From first line to last, write out the data precisely as shown.

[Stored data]
==================================================

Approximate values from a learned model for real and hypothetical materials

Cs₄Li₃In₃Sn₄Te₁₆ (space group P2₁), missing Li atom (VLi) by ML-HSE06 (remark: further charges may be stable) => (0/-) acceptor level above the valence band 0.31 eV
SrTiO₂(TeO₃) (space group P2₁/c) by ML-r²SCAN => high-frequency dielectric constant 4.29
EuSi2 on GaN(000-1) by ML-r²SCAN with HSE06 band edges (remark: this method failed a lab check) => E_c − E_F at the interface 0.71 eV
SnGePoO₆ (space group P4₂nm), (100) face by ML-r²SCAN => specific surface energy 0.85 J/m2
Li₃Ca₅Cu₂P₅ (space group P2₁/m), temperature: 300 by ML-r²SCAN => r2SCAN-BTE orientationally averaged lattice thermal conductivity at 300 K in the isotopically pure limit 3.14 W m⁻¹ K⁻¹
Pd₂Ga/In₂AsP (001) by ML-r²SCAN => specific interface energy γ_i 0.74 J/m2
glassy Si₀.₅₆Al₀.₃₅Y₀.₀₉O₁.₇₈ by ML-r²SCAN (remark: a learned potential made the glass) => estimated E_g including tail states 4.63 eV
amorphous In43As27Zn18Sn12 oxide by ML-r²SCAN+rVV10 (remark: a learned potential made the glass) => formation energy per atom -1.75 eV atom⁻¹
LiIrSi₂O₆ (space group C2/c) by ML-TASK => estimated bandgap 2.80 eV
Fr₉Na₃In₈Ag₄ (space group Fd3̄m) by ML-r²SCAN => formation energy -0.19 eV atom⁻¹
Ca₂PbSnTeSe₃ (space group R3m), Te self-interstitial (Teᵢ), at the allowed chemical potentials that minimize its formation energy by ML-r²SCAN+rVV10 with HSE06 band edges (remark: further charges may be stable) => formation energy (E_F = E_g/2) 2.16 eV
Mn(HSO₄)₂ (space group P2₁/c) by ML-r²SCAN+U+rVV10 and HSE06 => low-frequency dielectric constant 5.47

==================================================

• _Exercise result_:
Approximate values from a learned model for real and hypothetical materials

Cs₄Li₃In₃Sn₄Te₁₆ (space group P2₁), missing Li atom (VLi) by ML-HSE06 (remark: further charges may be stable) => (0/-) acceptor level above the valence band 0.31 eV
SrTiO₂(TeO₃) (space group P2₁/c) by ML-r²SCAN => high-frequency dielectric constant 4.29
EuSi2 on GaN(000-1) by ML-r²SCAN with HSE06 band edges (remark: this method failed a lab check) => E_c − E_F at the interface 0.71 eV
SnGePoO₆ (space group P4₂nm), (100) face by ML-r²SCAN => specific surface energy 0.85 J/m2
Li₃Ca₅Cu₂P₅ (space group P2₁/m), temperature: 300 by ML-r²SCAN => r2SCAN-BTE orientationally averaged lattice thermal conductivity at 300 K in the isotopically pure limit 3.14 W m⁻¹ K⁻¹
Pd₂Ga/In₂AsP (001) by ML-r²SCAN => specific interface energy γ_i 0.74 J/m2
glassy Si₀.₅₆Al₀.₃₅Y₀.₀₉O₁.₇₈ by ML-r²SCAN (remark: a learned potential made the glass) => estimated E_g including tail states 4.63 eV
amorphous In43As27Zn18Sn12 oxide by ML-r²SCAN+rVV10 (remark: a learned potential made the glass) => formation energy per atom -1.75 eV atom⁻¹
LiIrSi₂O₆ (space group C2/c) by ML-TASK => estimated bandgap 2.80 eV
Fr₉Na₃In₈Ag₄ (space group Fd3̄m) by ML-r²SCAN => formation energy -0.19 eV atom⁻¹
Ca₂PbSnTeSe₃ (space group R3m), Te self-interstitial (Teᵢ), at the allowed chemical potentials that minimize its formation energy by ML-r²SCAN+rVV10 with HSE06 band edges (remark: further charges may be stable) => formation energy (E_F = E_g/2) 2.16 eV
Mn(HSO₄)₂ (space group P2₁/c) by ML-r²SCAN+U+rVV10 and HSE06 => low-frequency dielectric constant 5.47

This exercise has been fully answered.